** Problem **
In the lines below, look for "spin". Copy each line where it appears.

╭─ Stored data

Calculated properties

We ran DFT-PBEsol on Y3Sb2P (space group No. 71) and found that its DOS within ~0.4 eV of E_F is 0.186 states/eV per atom, its intraband plasma frequency ω_p (isotropic average) is 2.725 eV, its (ρλ)_avg over directions is 46.92 10⁻¹⁶ Ω m² and its enthalpy of mixing ΔH_mix from the Fm-3m end members YSb and YP is 46.92 meV per atom.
Simulation summary

## (001) Ni₃LaGe₃ surface (space group #129), no spin
r2SCAN results
WF: 4.76 eV

## (112) Cu₂Ti₂GeSi surface (space group #129)
r2SCAN results
WF: 4.70 eV

## La2Ir (space group Pnma), (101) surface
r2SCAN results
WF: 2.69 eV

## (121) CoFeTa surface (space group #74)
r2SCAN results
WF: 4.44 eV

## (010) ScGe surface (space group #63)
r2SCAN results
WF: 2.78 eV

## (10-1) RuBi₆O₁₂ surface (space group #2)
r2SCAN results
WF: 4.53 eV

## (31-3) Pd₅Ge₃ surface (space group #15)
r2SCAN results
WF: 4.79 eV

## (112) Rh₂Ni₄Ac₃B₆C₃ surface (space group #139), no spin
r2SCAN results
WF: 3.30 eV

╰─

** Answer space **
## (001) Ni₃LaGe₃ surface (space group #129), no spin
## (112) Rh₂Ni₄Ac₃B₆C₃ surface (space group #139), no spin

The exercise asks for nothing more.